→ **PROBLEM**
Each line from the one containing "O -2.709 0.78 27.922" to the end of the records should be copied exactly, and no other line.

(STORED DATA begins)

O 1.491 11.238 15.587
Ni 1.491 7.629 15.735
O 1.491 16.118 15.653
Ni 0 12.727 16.289
O 0 4.238 16.371
O 0 9.117 16.436
Ni 0 2.41 16.571
O 0 0.506 16.827
Ni 1.491 10.289 17.224
O 1.491 13.666 17.195
O 1.491 6.603 17.308
Ca 0 15.455 17.403
Ni 1.491 4.743 17.621
O 1.491 2.613 18.01
O 0 11.474 17.963
Ni 1.491 0.514 18.43
Ca 0 7.601 18.669
O 1.491 9.398 18.799
O 1.491 16.403 18.849
Ni 1.491 12.769 18.876
O 0 4.735 19.138
Ni 0 2.861 19.485
O 0 1.028 19.659
Ni 0 10.343 19.749
O 0 13.924 19.715
O 1.491 7.05 20.422
Ni 1.491 15.287 20.397
Ni 1.491 5.109 20.52
O 1.491 11.595 20.546
O 1.491 3.146 20.794
O 0 9.217 21.306
Ca 1.491 0.364 21.392
Ni 0 12.737 21.363
O 0 16.24 21.464
Ni 0 7.422 21.641
O 0 5.525 21.943
O 1.491 13.951 22.123
Ni 0 3.135 22.642
Ca 1.491 10.056 22.633
O 0 1.404 22.703
O 1.491 7.589 22.921
Ni 0 15.068 22.929
Ni 1.491 5.684 23.281
O 0 11.758 23.294
O 1.491 3.872 23.589
Ni 1.491 12.891 23.892
O 0 13.957 24.435

A (001) slab (8 Ca, 32 Ni and 48 O atoms, net moment 1.8 μB), relaxed in r2SCAN:
88
Lattice="5.9632 0 0 0 9.6342 0 0 0 29.9152" pbc="T T F"
O 1.263 3.52 7.462
Ca 1.246 5.964 7.534
O 0.208 7.968 7.507
Ca 0.217 1.563 7.808
O 1.545 0.284 8.92
O 4.545 0.396 8.913
O 5.885 5.145 9.011
O 2.902 5.282 8.976
Ni 0.005 8.638 9.146
Ni 1.499 3.885 9.255
Ni 4.394 4.037 9.425
Ni 3.044 8.81 9.388
O 5.844 2.575 9.991
O 2.947 2.75 10.126
O 1.597 7.446 10.131
O 4.516 7.567 10.142
Ni 1.51 1.293 10.585
Ni 4.496 1.311 10.556
Ni 5.947 6.14 10.628
Ni 2.938 6.159 10.613
O 3.189 0.059 11.221
O 1.427 4.811 11.252
O 4.264 4.89 11.266
O 0.134 9.56 11.259
Ni 0.019 3.473 11.859
Ni 2.959 3.52 11.863
Ni 1.485 8.296 11.855
Ni 4.509 8.347 11.859
O 4.52 2.136 12.295
O 2.895 7.037 12.325
O 1.586 2.211 12.383
O 5.873 7.044 12.422
Ni 0.015 0.884 13.196
Ni 2.999 0.896 13.196
Ni 1.474 5.687 13.217
Ni 4.479 5.699 13.232
O 2.98 4.384 13.48
O 5.947 4.409 13.522
O 1.516 9.207 13.458
O 4.484 9.208 13.477
Ca 1.495 3.311 14.928
Ca 0.004 8.141 14.929
O 0.014 1.598 14.953
O 2.996 1.598 14.963
Ca 4.476 3.311 14.987
O 1.483 6.443 14.951
O 4.465 6.443 14.965
Ca 2.985 8.141 14.986
O 2.966 4.409 16.393
O 5.961 4.384 16.436
O 1.503 9.208 16.438
O 4.498 9.207 16.458
Ni 0.018 0.896 16.719
Ni 2.997 0.884 16.719
Ni 1.498 5.699 16.683
Ni 4.456 5.687 16.699
O 4.567 2.211 17.533
O 2.891 7.044 17.494
O 1.539 2.136 17.62
O 5.876 7.037 17.59
Ni 3.001 3.473 18.056
Ni 5.94 3.52 18.052
Ni 1.527 8.347 18.056
Ni 4.467 8.296 18.06
O 1.282 4.89 18.649
O 0.207 0.059 18.695
O 4.408 4.811 18.663
O 3.116 9.56 18.656
Ni 4.492 1.293 19.33
Ni 2.966 6.14 19.287
Ni 5.92 6.159 19.302
Ni 1.515 1.311 19.36
O 5.928 2.75 19.79
O 4.579 7.446 19.784
O 1.534 7.567 19.773
O 2.862 2.575 19.924
Ni 1.412 4.037 20.491
Ni 0.062 8.81 20.528
Ni 4.481 3.885 20.661
Ni 2.987 8.638 20.769
O 2.903 5.145 20.904
O 5.884 5.282 20.939
O 4.526 0.284 20.996
O 1.563 0.396 21.002
Ca 3.198 1.563 22.107
Ca 4.228 5.964 22.381
O 3.19 7.968 22.408
O 4.244 3.52 22.453

O -0.119 0.844 17.555
O -0.119 4.631 17.555
Ti -1.83 0.78 18.04
Ti -1.83 4.567 18.04
O -2.393 2.681 18.084
O -2.393 6.468 18.084
O -5.346 2.689 18.316
O -5.346 6.476 18.316
La -6.778 0.79 18.799
La -6.778 4.577 18.799
O -8.355 2.683 19.113
O -8.355 6.47 19.113
O -2.163 0.783 19.902
O -2.163 4.57 19.902
La -3.738 2.677 20.212
La -3.738 6.464 20.212
O -5.168 0.777 20.699
O -5.168 4.564 20.699
O -8.122 0.785 20.93
O -8.122 4.572 20.93
Ti -8.689 2.675 20.972
Ti -8.689 6.462 20.972
O -10.403 2.625 21.448
O -10.403 6.412 21.448
La -0.742 0.772 21.982
La -0.742 4.559 21.982
O -2.161 2.678 22.123
O -2.161 6.465 22.123
O -7.762 2.679 22.651
O -7.762 6.466 22.651
La -6.343 0.772 22.79
La -6.343 4.559 22.79
O -4.806 2.622 23.323
O -4.806 6.409 23.323
O -2.527 0.785 23.841
Ti -3.091 2.679 23.799
O -2.527 4.572 23.841
Ti -3.091 6.466 23.799
O -10.772 0.783 24.077
O -10.772 4.57 24.077
La -9.339 2.676 24.56
La -9.339 6.463 24.56
O -7.764 0.784 24.874
O -7.764 4.571 24.874
O -2.725 2.678 25.646
O -2.725 6.465 25.646
La -1.189 0.785 25.959
La -1.189 4.572 25.959
O -10.919 2.676 26.488
O -10.919 6.463 26.488
Ti -7.384 0.781 26.728
O -7.952 2.676 26.659
Ti -7.384 4.568 26.728
O -7.952 6.463 26.659
O -5.617 0.781 26.968
O -5.617 4.568 26.968
La -4.269 2.676 27.734
La -4.269 6.464 27.734
O -2.709 0.78 27.922
O -2.709 4.567 27.922
O -8.384 0.782 28.34
O -8.384 4.569 28.34
La -9.688 2.677 28.462
La -9.688 6.464 28.462
O -0.033 0.779 29.118
O -0.033 4.566 29.118
Ti -1.751 0.776 29.523
Ti -1.751 4.564 29.523
O -2.15 2.672 29.636
O -2.15 6.459 29.636
O -5.009 2.717 29.877
O -5.009 6.504 29.877
O -2.474 0.781 31.381
O -2.474 4.568 31.381
La -3.696 2.677 31.456
La -3.696 6.464 31.456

(STORED DATA ends)

→ **SOLUTION TO THE PROBLEM**
O -2.709 0.78 27.922
O -2.709 4.567 27.922
O -8.384 0.782 28.34
O -8.384 4.569 28.34
La -9.688 2.677 28.462
La -9.688 6.464 28.462
O -0.033 0.779 29.118
O -0.033 4.566 29.118
Ti -1.751 0.776 29.523
Ti -1.751 4.564 29.523
O -2.15 2.672 29.636
O -2.15 6.459 29.636
O -5.009 2.717 29.877
O -5.009 6.504 29.877
O -2.474 0.781 31.381
O -2.474 4.568 31.381
La -3.696 2.677 31.456
La -3.696 6.464 31.456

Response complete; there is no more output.